## WHAT YOU WILL DO
In the data, find the word "each" and copy out every line that has it.

## DATASET RECORDS
------------------------

Within HSE06+SOC, electrons in Ag2SiSe3 in Cmc21 is found to have a thermopower S with 1e+18 carriers/cm³ at 600 K of -361 uV/K, a thermopower S with 1e+19 carriers/cm³ at 600 K of -177 uV/K and a thermopower S with 1e+20 carriers/cm³ at 600 K of -56 uV/K. Holes in ordered In0.5Ga1.5O3 in Cm was studied in r2SCAN+SOC, where its thermopower S with 1e+18 carriers/cm³ at 600 K equals 772 uV/K, its thermopower S with 1e+19 carriers/cm³ at 600 K equals 574 uV/K, its thermopower S with 1e+20 carriers/cm³ at 600 K equals 375 uV/K and its thermopower S with 1e+21 carriers/cm³ at 600 K equals 180 uV/K. Within HSE06, holes in NdBi2O4I in P4/mmm is found to have a thermopower S with 1e+18 carriers/cm³ at 600 K of 680 uV/K, a thermopower S with 1e+19 carriers/cm³ at 600 K of 481 uV/K, a thermopower S with 1e+20 carriers/cm³ at 600 K of 285 uV/K and a thermopower S with 1e+21 carriers/cm³ at 600 K of 113 uV/K. Electrons in ordered In0.5Al0.5Sb in I-42d was studied in r2SCAN+SOC (remark: The undoped crystal's own electrons and holes change the coefficient by 10 μV/K or more up to 10¹⁸ per cm³ at 900 K, and the second set's often at heavier doping and lower temperature too. Those values hang on the gap, and on giving electrons and holes the same relaxation time. r2SCAN usually makes a gap too narrow. HSE06 gives these bands a gap of 1.15 eV), where its thermopower S with 1e+18 carriers/cm³ at 600 K equals -508 uV/K, its thermopower S with 1e+19 carriers/cm³ at 600 K equals -324 uV/K, its thermopower S with 1e+20 carriers/cm³ at 600 K equals -168 uV/K and its thermopower S with 1e+21 carriers/cm³ at 600 K equals -75 uV/K. Electrons in Na2AuAs in Cmcm was studied in HSE06+SOC, where its thermopower S with 1e+18 carriers/cm³ at 600 K equals -481 uV/K, its thermopower S with 1e+19 carriers/cm³ at 600 K equals -290 uV/K and its thermopower S with 1e+20 carriers/cm³ at 600 K equals -122 uV/K. Within r2SCAN+SOC, electrons in BaTi2O5 in C2/m is found to have a thermopower S with 1e+18 carriers/cm³ at 600 K of -597 uV/K, a thermopower S with 1e+19 carriers/cm³ at 600 K of -399 uV/K, a thermopower S with 1e+20 carriers/cm³ at 600 K of -210 uV/K and a thermopower S with 1e+21 carriers/cm³ at 600 K of -70 uV/K. Holes in BiNbO4 in I41/a was studied in HSE06+SOC, where its thermopower S with 1e+18 carriers/cm³ at 600 K equals 736 uV/K, its thermopower S with 1e+19 carriers/cm³ at 600 K equals 538 uV/K, its thermopower S with 1e+20 carriers/cm³ at 600 K equals 341 uV/K and its thermopower S with 1e+21 carriers/cm³ at 600 K equals 150 uV/K. Electrons in TaNiAs in Pnma was studied in r2SCAN+SOC (remark: The undoped crystal's own electrons and holes change the coefficient by 10 μV/K or more up to 10²⁰ per cm³ at 300 K, up to 10²¹ at 600 K and up to 10²¹ at 900 K, and the second set's often at heavier doping and lower temperature too. Those values, of which some even have their sign reversed, hang on the overlap, and on giving electrons and holes the same relaxation time. r2SCAN can close a real gap. HSE06 gives these bands no gap), where its thermopower S with 1e+18 carriers/cm³ at 600 K equals 22 uV/K, its thermopower S with 1e+19 carriers/cm³ at 600 K equals 20 uV/K, its thermopower S with 1e+20 carriers/cm³ at 600 K equals 9 uV/K and its thermopower S with 1e+21 carriers/cm³ at 600 K equals -66 uV/K. Within r2SCAN+SOC, electrons in BaNb2O3(AsO4)2 in R-3m is found to have a thermopower S with 1e+18 carriers/cm³ at 600 K of -618 uV/K, a thermopower S with 1e+19 carriers/cm³ at 600 K of -420 uV/K, a thermopower S with 1e+20 carriers/cm³ at 600 K of -234 uV/K and a thermopower S with 1e+21 carriers/cm³ at 600 K of -150 uV/K. Electrons in ordered Mg0.125Zn0.875O in Cm was studied in r2SCAN+SOC, where its thermopower S with 1e+18 carriers/cm³ at 600 K equals -395 uV/K, its thermopower S with 1e+19 carriers/cm³ at 600 K equals -206 uV/K and its thermopower S with 1e+20 carriers/cm³ at 600 K equals -69 uV/K. Within r2SCAN+SOC, electrons in Cs2GeSe4 in C2/m is found to have a thermopower S with 1e+18 carriers/cm³ at 600 K of -656 uV/K, a thermopower S with 1e+19 carriers/cm³ at 600 K of -458 uV/K, a thermopower S with 1e+20 carriers/cm³ at 600 K of -260 uV/K and a thermopower S with 1e+21 carriers/cm³ at 600 K of -68 uV/K. Holes in Sb2SeS2 in R-3m was studied in r2SCAN+SOC (remark: The undoped crystal's own electrons and holes change the coefficient by 10 μV/K or more up to 10¹⁸ per cm³ at 600 K and up to 10¹⁹ at 900 K, and the second set's often at heavier doping and lower temperature too. Those values, of which some even have their sign reversed, hang on the gap, and on giving electrons and holes the same relaxation time. r2SCAN usually makes a gap too narrow. HSE06 gives these bands a gap of 0.76 eV), where its thermopower S with 1e+18 carriers/cm³ at 600 K equals 510 uV/K, its thermopower S with 1e+19 carriers/cm³ at 600 K equals 498 uV/K, its thermopower S with 1e+20 carriers/cm³ at 600 K equals 305 uV/K and its thermopower S with 1e+21 carriers/cm³ at 600 K equals 129 uV/K.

Calculated properties

formula; symmetry; system; theory; remark; result
2H-molybdenum disulfide; -; O_S–V_S complex, 2H polytype, at the measured lattice, charge 0, C3v symmetry, local vibrational mode: the highest of 2; HSE06; -; ω_harm 594 1/cm
alpha-quartz SiO2; P3221; C on Si's site next to Hf on Si's site, charge +1, C1 symmetry, local vibrational mode: the highest of 2, mainly a stretch of O-C; r2SCAN; its lab check passed, but had no case like this; "ω_harm 1587 1/cm; harmonic vibrational wavenumber after ¹²C → ¹³C isotopic substitution of the defect's C 1545 1/cm; harmonic wavenumber after ¹⁶O → ¹⁸O isotopic substitution of one oxygen atom 1.25 Å from the defect's carbon 1566 1/cm"
clean Si(001)-2×1; -; "band of the bend of SiH bonded to two Cl and Ge (the higher in wavenumber of 2 such; one mode per cell) at the reacting site after the step SiH2Cl2(g) → SiHCl2* + H* (at neighbouring atoms of two dimers in one row (bare Ge and bare Ge)), 2.4 nm² cell"; rev-vdW-DF2; the product may have lower forms; harmonic vibrational wavenumber ν̃ 741 1/cm
gaseous GaI2; -; name: gallium diiodide; ωB97X-D3(BJ); -; "ω_1 (harmonic, 3 modes in ascending order) 60 1/cm; ω_2 (harmonic, 3 modes in ascending order) 213 1/cm; ω_3 (harmonic, 3 modes in ascending order) 283 1/cm"
hydroxylated α-Al2O3(0001), with 15.3 bridging OH per nm²; -; "band of the bend of OH bonded to two Al (the highest in wavenumber of 3 such; 5 modes per cell) at the reacting site before the step O-H* + MoF6 → O-MoF5* + HF, 1.4 nm² cell"; PBEsol; such values missed their lab check in r2SCAN+rVV10; intensity-weighted mean harmonic frequency 925 1/cm
IGZO (InGaZnO4); No. 10; Si_Ga–Si_Ga complex, Ga and Zn ordered in rows, charge +2, Ci but nearly C2h symmetry, local vibrational mode: the 7th highest of 8; r2SCAN; its lab check passed, but had no case like this; "ω_harm 805 1/cm; harmonic frequency with ³⁰Si replacing ²⁸Si at both Si sites of the defect 801 1/cm"
o-hafnium oxide; No. 29; Si_Hf–H_i complex, charge -1, C1 symmetry, local vibrational mode: the 5th highest of 6, mainly a stretch of O-Si; r2SCAN; its lab check passed, but had no case like this; "ω_harm 844 1/cm; harmonic LVM frequency ω with ³⁰Si instead of ²⁸Si as the defect Si atom 837 1/cm; harmonic wavenumber after ¹⁶O → ¹⁸O isotopic substitution of one oxygen atom 1.66 Å from the defect's silicon 814 1/cm"
hexagonal La2O3; P-3m1; interstitial H next to interstitial H, charge +2, at a 4-fold site of O, C1 but nearly Cs symmetry, local vibrational mode: the highest of 6, shared by the defect's H and H; r2SCAN; -; "ω_harm 3179 1/cm; harmonic vibrational frequency of the doubly deuterated defect (both H → D) 2322 1/cm; harmonic wavenumber after ¹⁶O → ¹⁸O isotopic substitution of one oxygen atom 0.99 Å from the defect's hydrogen 3171 1/cm"
NH2/NH-terminated β-Si3N4(0001) (6.0 NH2 nm⁻², 6.0 NH nm⁻²); -; band of the antisymmetric N-H stretch of weakly hydrogen-bonded NH2 bonded to Si (2 modes per cell) at the reacting site after the step N-H* + Si(nPr)Cl3 → N-Si(nPr)Cl2* + HCl, cell covering 1.5 square nanometres; rev-vdW-DF2; "such values missed their lab check in r2SCAN+rVV10; the product may have lower forms"; intensity-weighted mean harmonic frequency 3493 1/cm
Ge(100)-(2×1):H with one H bonded to each Ge of every dimer; -; gain peak (mostly the symmetric C-H stretch of CH3 bonded to Si) in the infrared difference spectrum (after less before, reacting groups only, field normal to the surface, 20 cm-1 line width) of the step Ge-H* + SiMe3(NMe2) → Ge-SiMe3* + HNMe2, cell covering 1.3 square nanometres; r²SCAN+rVV10; the product may have lower forms; harmonic vibrational wavenumber ν̃ 3006 1/cm
4H-silicon carbide; No. 186; H_i–N_i complex, 4H polytype, charge 0, Cs symmetry, local vibrational mode: the 6th highest of 8; r2SCAN; may lie within the host's longitudinal optical band; "ω_harm 992 1/cm; wavenumber ν̃ in the harmonic approximation (C-13 rather than C-12 at a site 1.09 Å away from the defect's H) 970 1/cm"
GaN(10-10), with one F on each top Ga and one H on each top N; -; band of the bend of NH bonded to three Ga (12 modes per cell), cell covering 1.0 square nanometres; r²SCAN+rVV10; -; "intensity-weighted mean harmonic frequency 982 1/cm; harmonic band position after H → D exchange 747 1/cm"
amorphous Si2N2O with 1.7 NH2, 3.4 OH and 3.4 NH per nm²; -; band of the symmetric Si-N stretch of NH bonded to two Si (one mode per cell), 1.2 nm² cell; rev-vdW-DF2; "such values missed their lab check in r2SCAN+rVV10; one small patch, and a learned potential made the glass; less sure, as it couples to atoms that were held"; harmonic vibrational wavenumber ν̃ 781 1/cm
gaseous CHClI⁻; -; singlet, anion of: chloroiodomethyl radical; ωB97X-D3(BJ); -; "ω_1 (harmonic, 6 modes in ascending order) 168 1/cm; ω_2 (harmonic, 6 modes in ascending order) 417 1/cm; ω_3 (harmonic, 6 modes in ascending order) 554 1/cm; ω_4 (harmonic, 6 modes in ascending order) 962 1/cm; ω_5 (harmonic, 6 modes in ascending order) 1193 1/cm; ω_6 (harmonic, 6 modes in ascending order) 2994 1/cm"
monoclinic gallium oxide; -; V_Ga–H_i complex, charge -1, at a 4-fold site of Ga, Cs symmetry, local vibrational mode: the highest of 2, mainly a stretch of O-H; RPBE at r²SCAN's lattice; -; ω_harm 3488 1/cm
bixbyite In2O3; Ia-3; N on O's site next to a vacancy of In, charge +4, C1 symmetry, local vibrational mode: the highest of 6 found about its light atoms; HSE06 at r²SCAN's lattice; "its lab check passed, but had no case like this; further local modes may be missing"; ω_harm 1574 1/cm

------------------------

## ANSWER SPACE
Ge(100)-(2×1):H with one H bonded to each Ge of every dimer; -; gain peak (mostly the symmetric C-H stretch of CH3 bonded to Si) in the infrared difference spectrum (after less before, reacting groups only, field normal to the surface, 20 cm-1 line width) of the step Ge-H* + SiMe3(NMe2) → Ge-SiMe3* + HNMe2, cell covering 1.3 square nanometres; r²SCAN+rVV10; the product may have lower forms; harmonic vibrational wavenumber ν̃ 3006 1/cm
GaN(10-10), with one F on each top Ga and one H on each top N; -; band of the bend of NH bonded to three Ga (12 modes per cell), cell covering 1.0 square nanometres; r²SCAN+rVV10; -; "intensity-weighted mean harmonic frequency 982 1/cm; harmonic band position after H → D exchange 747 1/cm"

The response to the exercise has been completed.